[WORK REQUIRED]:
Reproduce, with no changes, the line that contains "Ge3SiO8 [P2], In" and all the lines that come after it in the records.

[Stored data]:
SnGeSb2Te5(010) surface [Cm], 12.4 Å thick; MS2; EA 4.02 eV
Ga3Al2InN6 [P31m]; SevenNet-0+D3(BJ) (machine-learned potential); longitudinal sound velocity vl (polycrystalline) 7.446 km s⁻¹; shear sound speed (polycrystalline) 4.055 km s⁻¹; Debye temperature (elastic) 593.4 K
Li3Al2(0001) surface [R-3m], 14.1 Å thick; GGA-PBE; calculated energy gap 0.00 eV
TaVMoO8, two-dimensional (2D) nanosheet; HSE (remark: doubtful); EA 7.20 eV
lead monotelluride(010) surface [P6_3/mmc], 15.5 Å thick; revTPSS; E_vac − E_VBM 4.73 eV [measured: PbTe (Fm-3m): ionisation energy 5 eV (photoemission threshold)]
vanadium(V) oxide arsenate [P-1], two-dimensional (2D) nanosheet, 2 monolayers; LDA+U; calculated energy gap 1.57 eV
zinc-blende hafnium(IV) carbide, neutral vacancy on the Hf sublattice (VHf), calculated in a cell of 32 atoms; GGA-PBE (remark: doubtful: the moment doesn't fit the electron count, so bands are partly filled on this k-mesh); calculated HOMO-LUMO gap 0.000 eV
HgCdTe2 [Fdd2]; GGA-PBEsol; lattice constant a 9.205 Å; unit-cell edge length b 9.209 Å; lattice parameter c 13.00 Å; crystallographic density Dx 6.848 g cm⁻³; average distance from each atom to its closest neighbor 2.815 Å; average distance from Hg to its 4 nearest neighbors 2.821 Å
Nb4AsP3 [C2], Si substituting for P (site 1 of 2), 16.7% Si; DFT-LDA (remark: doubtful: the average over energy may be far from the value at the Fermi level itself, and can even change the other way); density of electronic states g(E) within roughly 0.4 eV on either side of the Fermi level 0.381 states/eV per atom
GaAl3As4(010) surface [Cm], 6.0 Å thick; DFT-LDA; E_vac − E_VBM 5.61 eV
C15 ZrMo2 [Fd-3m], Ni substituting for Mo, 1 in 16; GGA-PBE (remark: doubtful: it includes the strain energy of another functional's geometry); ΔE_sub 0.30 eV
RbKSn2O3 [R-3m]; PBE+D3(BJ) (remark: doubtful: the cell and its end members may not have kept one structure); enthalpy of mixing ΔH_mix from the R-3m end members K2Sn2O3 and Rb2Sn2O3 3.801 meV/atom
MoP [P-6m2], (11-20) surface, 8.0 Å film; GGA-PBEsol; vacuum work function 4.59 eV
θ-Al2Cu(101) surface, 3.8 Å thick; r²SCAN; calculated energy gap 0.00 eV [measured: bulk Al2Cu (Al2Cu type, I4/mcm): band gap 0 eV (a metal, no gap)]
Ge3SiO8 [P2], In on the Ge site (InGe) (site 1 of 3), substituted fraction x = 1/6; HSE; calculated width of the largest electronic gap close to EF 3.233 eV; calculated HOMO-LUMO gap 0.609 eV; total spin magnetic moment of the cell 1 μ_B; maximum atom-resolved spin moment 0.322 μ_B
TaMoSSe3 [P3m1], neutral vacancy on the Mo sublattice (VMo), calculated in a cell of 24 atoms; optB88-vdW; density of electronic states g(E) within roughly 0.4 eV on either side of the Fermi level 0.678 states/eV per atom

[OUTPUT OF THE TASK]:
Ge3SiO8 [P2], In on the Ge site (InGe) (site 1 of 3), substituted fraction x = 1/6; HSE; calculated width of the largest electronic gap close to EF 3.233 eV; calculated HOMO-LUMO gap 0.609 eV; total spin magnetic moment of the cell 1 μ_B; maximum atom-resolved spin moment 0.322 μ_B
TaMoSSe3 [P3m1], neutral vacancy on the Mo sublattice (VMo), calculated in a cell of 24 atoms; optB88-vdW; density of electronic states g(E) within roughly 0.4 eV on either side of the Fermi level 0.678 states/eV per atom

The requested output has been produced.